§ Problem to solve: Counting the line with "At the ωB97M(2)//PBE0-D3(BJ)" as the last one, copy out the lines of the data exactly from the first onward.
=======
At the DD-PBE0 level, one N atom replacing one O atom in amorphous In-Ga-Zn oxide (In:Ga:Zn atomic ratio 4:2:3) (O site with bonds of 1.88 Å to Ga, 2.05 and 2.06 Å to Zn and 2.41 Å to In before substitution) (remark: a learned potential made the glass; not checked against measurements, and a related check on crystals missed; a single hole may be bound too weakly; one site in one model) shows a defect correlation energy U_eff of -0.63 eV.
At the ωB97M-V//ωB97X-D3(BJ) level, gaseous Fe(C2H4)(CO)4⁺ (cation of: tetracarbonyl(ethylene)iron) shows a ground state multiplicity M of 2.
At the ωB97M-V//ωB97X-D3(BJ) level, e + SiH<sub>2</sub>I<sub>2</sub> → H + SiHI<sub>2</sub>+ + 2e (dissociative ionization, gas phase) (remark: not checked against measurements) shows a thermodynamic threshold (T = 0 K) of 11.04 eV.
At the ωB97M(2)//PBE0-D3(BJ) level, the gas-phase reaction Co(MeCp)(chd) + NH3 → Co(NH2)(chd) + MeCpH (chd: 1,3-cyclohexadiene) (remark: not checked against measurements; far from the other functionals; a ground state's spin is unsure) shows a ΔH_298K for the reaction of 372.7 kJ/mol.
At the scalar-relativistic r2SCAN level, an isolated pair of neutral Ne atoms (lowest electronic state found, spin-unrestricted) shows a net number of unpaired spins at a separation of 0.1 Å of 2, a net number of unpaired spins at a separation of 0.15 Å of 0.00, a net number of unpaired spins at a separation of 0.2 Å of 0.00, a net number of unpaired spins at a separation of 0.25 Å of 2, a net number of unpaired spins at a separation of 0.3 Å of 4 and a net number of unpaired spins at a separation of 0.35 Å of 4.
According to RPBE//r2SCAN+rVV10, the reaction La* + 3 F* + CH3SH(g) → La vacancy + LaF2(SCH3)(g) + HF(g) at a top La atom (originally bonded to 9 F) on (0001) facet of LaF<sub>3</sub> (1.33 nm^2 surface supercell) (remark: r2SCAN+rVV10 missed its lab check on which materials etch) has a ΔE<sub>overall</sub> per atom removed of 4.06 eV.
According to vdW-DF2, CF<sub>4</sub>/NiSi(010), clean surface, Pnma setting (b shortest) (coverage 0.89 × 10¹⁴ cm⁻², molecular state) (remark: not checked against measurements; the thin slab distorts; the surface is metastable, as it has a lower form) has an adsorption energy E<sub>ads</sub> (negative = exothermic) of -0.16 eV.
At the scalar-relativistic r2SCAN level, a two-atom system of uncharged Cu and Cd in free space (different orbitals for different spins, lowest state found) shows a total spin squared ⟨S²⟩ at an interatomic distance of 0.7 Å of 0.76, a total spin squared ⟨S²⟩ at an interatomic distance of 0.8 Å of 3.76, a total spin squared ⟨S²⟩ at an interatomic distance of 0.9 Å of 3.76, a total spin squared ⟨S²⟩ at an interatomic distance of 1 Å of 3.76, a total spin squared ⟨S²⟩ at an interatomic distance of 1.1 Å of 0.76 and a total spin squared ⟨S²⟩ at an interatomic distance of 1.2 Å of 0.77.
=======
§ Your response:
At the DD-PBE0 level, one N atom replacing one O atom in amorphous In-Ga-Zn oxide (In:Ga:Zn atomic ratio 4:2:3) (O site with bonds of 1.88 Å to Ga, 2.05 and 2.06 Å to Zn and 2.41 Å to In before substitution) (remark: a learned potential made the glass; not checked against measurements, and a related check on crystals missed; a single hole may be bound too weakly; one site in one model) shows a defect correlation energy U_eff of -0.63 eV.
At the ωB97M-V//ωB97X-D3(BJ) level, gaseous Fe(C2H4)(CO)4⁺ (cation of: tetracarbonyl(ethylene)iron) shows a ground state multiplicity M of 2.
At the ωB97M-V//ωB97X-D3(BJ) level, e + SiH<sub>2</sub>I<sub>2</sub> → H + SiHI<sub>2</sub>+ + 2e (dissociative ionization, gas phase) (remark: not checked against measurements) shows a thermodynamic threshold (T = 0 K) of 11.04 eV.
At the ωB97M(2)//PBE0-D3(BJ) level, the gas-phase reaction Co(MeCp)(chd) + NH3 → Co(NH2)(chd) + MeCpH (chd: 1,3-cyclohexadiene) (remark: not checked against measurements; far from the other functionals; a ground state's spin is unsure) shows a ΔH_298K for the reaction of 372.7 kJ/mol.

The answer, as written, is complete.